→ EXERCISE AIM
Repeat the following lines exactly and nothing else: the line containing "Ge 1.284 13.882 -0.015" and each line after it through the end of the listing.

→ RAW DATA
Relaxed point defects in Ag2CdGeS4 (Pna21)

Each is one defect in a periodic cell, named by the atoms that it adds and removes. Nearby atoms may have rearranged, and its site needn't be the most stable one. Unless it was free, the lattice is the bulk crystal's, which may come from another functional.

One S vacancy (Ag16Cd8Ge8S31), relaxed in r2SCAN:
63
Lattice="0 8.0412 -6.6386 0 8.0412 6.6386 13.8207 16.0823 0" pbc="T T T"
Ag 3.484 11.974 -6.091
Ag 5.929 14.04 -3.465
Cd 2.275 11.911 -3.355
Cd 9.108 16.174 -3.41
Ag 9.131 20.083 -3.43
Ag 2.302 7.831 -3.338
Ge 5.672 18.048 -3.27
Ag 12.845 22.127 -3.273
Ge 12.608 26.134 -3.337
S 0.913 9.91 -2.66
S 4.683 11.913 -2.571
S 4.684 16.16 -2.599
S 11.58 19.926 -2.632
S 11.593 24.285 -2.592
S 7.767 18.137 -2.508
S 8.193 22.143 -2.26
S 1.321 5.845 -2.169
S 1.288 13.97 -2.246
S 8.18 14.11 -2.235
Ag 0.778 1.347 -0.146
Ag 1.012 9.774 -0.088
Ag 8 10.062 -0.066
Ag 11.609 16.027 -0.092
Cd 4.774 16.058 -0.065
Cd 11.673 20.224 -0.088
Ag 11.819 23.852 -0.06
Cd 4.816 7.974 0.006
Ag 4.723 12.123 -0.033
Ge 1.284 13.882 -0.015
Ge 8.159 14.15 -0.005
Ge 8.164 22.154 -0.027
Cd 11.634 28.172 -0.018
Ge 1.624 5.659 0.085
Ag 7.771 18.202 0.064
S 2.366 7.74 0.656
S 2.256 12.005 0.682
S 9.175 12.278 0.693
S 9.146 16.029 0.707
S 9.215 20.3 0.671
S 6.061 21.955 0.66
S 9.263 23.979 0.677
S 6.085 14.082 0.833
S 2.341 15.703 0.761
S 13.268 21.963 0.809
S 13.019 30.149 0.779
S 5.704 10.069 1.134
S 12.542 18.113 1.074
S 5.355 18.295 1.059
S 12.55 26.068 1.064
Ag 2.267 7.947 3.145
Cd 2.28 11.924 3.228
Ag 9.196 20.159 3.19
Cd 9.14 16.162 3.271
Ge 5.635 18.079 3.296
Ag 12.765 22.124 3.302
Ge 12.606 26.117 3.291
Ag 5.801 13.856 3.436
S 7.754 18.182 3.99
S 11.561 24.272 4.017
S 0.883 9.912 4.052
S 4.706 16.215 4.062
S 11.596 19.928 4.065
S 4.605 11.758 4.263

→ SOLUTION TO THIS EXERCISE
Ge 1.284 13.882 -0.015
Ge 8.159 14.15 -0.005
Ge 8.164 22.154 -0.027
Cd 11.634 28.172 -0.018
Ge 1.624 5.659 0.085
Ag 7.771 18.202 0.064
S 2.366 7.74 0.656
S 2.256 12.005 0.682
S 9.175 12.278 0.693
S 9.146 16.029 0.707
S 9.215 20.3 0.671
S 6.061 21.955 0.66
S 9.263 23.979 0.677
S 6.085 14.082 0.833
S 2.341 15.703 0.761
S 13.268 21.963 0.809
S 13.019 30.149 0.779
S 5.704 10.069 1.134
S 12.542 18.113 1.074
S 5.355 18.295 1.059
S 12.55 26.068 1.064
Ag 2.267 7.947 3.145
Cd 2.28 11.924 3.228
Ag 9.196 20.159 3.19
Cd 9.14 16.162 3.271
Ge 5.635 18.079 3.296
Ag 12.765 22.124 3.302
Ge 12.606 26.117 3.291
Ag 5.801 13.856 3.436
S 7.754 18.182 3.99
S 11.561 24.272 4.017
S 0.883 9.912 4.052
S 4.706 16.215 4.062
S 11.596 19.928 4.065
S 4.605 11.758 4.263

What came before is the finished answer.